- **Try it**:
Exactly the lines from the one with "surface stress σs" through the final line of the listing below should appear in the answer, and no others.

- **Given entries**:
== Segment start ==
First-principles data

substrate-free SnO2 film (tetragonal rutile, P42/mnm) with (101) orientation and 6 layers of cations, at +2% biaxial strain, bare
functional: r2SCAN+rVV10
remark: not checked against measurements
in-plane stress along the 4.84 Å cell edge in the bulk crystal at the same strain (tensile positive): 5.50 GPa
transverse in-plane stress in an equally strained bulk crystal (⊥ to the cell's 4.84 Å side, tension taken as positive): 6.70 GPa
magnitude of the in-plane shearing stress parallel to the cell's 4.84 Å side in a bulk crystal under identical strain: 0.00 GPa
tensile (+) or compressive (−) surface stress along the cell's 4.84 Å axis: 2.41 N/m
surface stress σs perpendicular to the 4.84 Å cell vector (negative if compressive): 3.06 N/m
magnitude of the surface shear stress along the 4.84 Å cell edge: 0.01 N/m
formula	symmetry	method	calculated Eg^dir [eV]
Ba2RhVO6	Fm-3m	PBE0-1/3	3.434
== Segment end ==
- **Answer to the exercise**:
surface stress σs perpendicular to the 4.84 Å cell vector (negative if compressive): 3.06 N/m
magnitude of the surface shear stress along the 4.84 Å cell edge: 0.01 N/m
formula	symmetry	method	calculated Eg^dir [eV]
Ba2RhVO6	Fm-3m	PBE0-1/3	3.434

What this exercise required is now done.